= Required work =
In the material below, find every line containing the string "structures" and return it.
--------------------------------
Relaxed structures from a DFT study of interstitial Fe at the 30° Shockley partial in Si (Fd-3m)

They can include metastable forms and reference structures, such as a clean host or a free molecule. Learned potentials proposed many of the starting structures, and made any amorphous part.

The defect in the dipole's cell (FeSi576, charge +1, net moment 3 μB), relaxed in r2SCAN:
577
Lattice="20.5541 -18.8822 0.9265 19.5229 18.8822 -0.7957 0 0 15.3992" pbc="T T T"
Si 11.995 9.028 -0.316
Si 27.567 9.824 -0.267
Si 16.5 5.888 -0.151
Si 25.382 6.672 -0.178
Si 25.362 9.021 -0.186
Si 14.236 9.804 -0.198
Si 14.268 12.171 -0.171
Si 16.549 3.531 -0.086
Si 23.225 3.531 -0.075
Si 23.172 5.883 -0.127
Si 18.725 6.667 -0.124
Si 18.708 9.024 -0.138
Si 20.931 9.806 -0.135
Si 20.941 12.163 -0.104
Si 23.16 12.949 -0.132
Si 16.509 12.95 -0.11
Si 23.195 15.306 -0.065
Si 21.017 2.741 -0.049
Si 16.588 15.309 -0.02
Si 18.821 16.107 -0.006
Si 12.378 -0.411 0.14
Si 18.913 -0.398 0.08
Si 14.55 0.389 0.067
Si 21.118 0.387 0.058
Si 12.421 -2.779 0.266
Si 25.748 -2.747 0.255
Si 28.087 -6.663 0.405
Si 10.288 -6.035 0.435
Si 10.283 -3.726 0.436
Si 30.329 -5.862 0.522
Si 30.346 -3.48 0.48
Si 8.048 -6.726 0.554
Si 5.878 -2.772 0.67
Si 32.614 -2.719 0.837
Si 5.953 -0.392 0.847
Si 3.788 0.411 0.941
Si 39.558 -0.407 1.071
Si 37.369 0.402 1.127
Si 4.065 2.765 1.164
Si 6.332 3.53 1.243
Si 32.825 -0.375 1.291
Si 6.376 5.894 1.32
Si 33.117 3.616 1.442
Si 33.135 5.953 1.484
Si 8.625 6.646 1.519
Si 28.7 6.715 1.606
Si 28.688 9.055 1.629
Si 10.878 9.83 1.585
Si 9.185 -0.624 1.716
Si 10.949 2.694 1.68
Si 30.911 2.872 1.651
Si 13.136 5.879 1.681
Si 26.505 5.893 1.732
Si 15.359 9.027 1.74
Si 24.253 9.8 1.749
Si 24.347 2.744 1.849
Si 13.172 3.515 1.762
Si 26.547 3.538 1.782
Si 19.842 5.881 1.81
Si 15.367 6.665 1.759
Si 22.059 6.664 1.798
Si 22.038 9.017 1.787
Si 17.591 9.807 1.785
Si 24.255 12.149 1.775
Si 17.612 12.166 1.817
Si 19.84 12.952 1.831
Si 28.838 -0.389 1.949
Si 24.469 0.39 1.941
Si 17.678 2.744 1.861
Si 19.895 3.526 1.866
Si 19.899 15.309 1.911
Si 22.121 16.107 1.887
Si 15.595 -0.4 2.041
Si 22.266 -0.401 1.976
Si 11.245 0.368 2.037
Si 17.8 0.391 2.002
Si 17.97 -16.112 2.101
Si 20.194 -15.317 2.081
Si 20.174 -3.536 2.112
Si 15.723 -2.754 2.127
Si 22.39 -2.753 2.117
Si 20.242 -12.96 2.153
Si 15.824 -12.155 2.207
Si 22.472 -12.178 2.169
Si 15.822 -9.806 2.231
Si 22.487 -9.818 2.198
Si 18.038 -9.025 2.194
Si 24.719 -9.04 2.245
Si 18.014 -6.672 2.18
Si 24.707 -6.679 2.222
Si 13.57 -5.906 2.243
--------------------------------
= Reply =
Relaxed structures from a DFT study of interstitial Fe at the 30° Shockley partial in Si (Fd-3m)
They can include metastable forms and reference structures, such as a clean host or a free molecule. Learned potentials proposed many of the starting structures, and made any amorphous part.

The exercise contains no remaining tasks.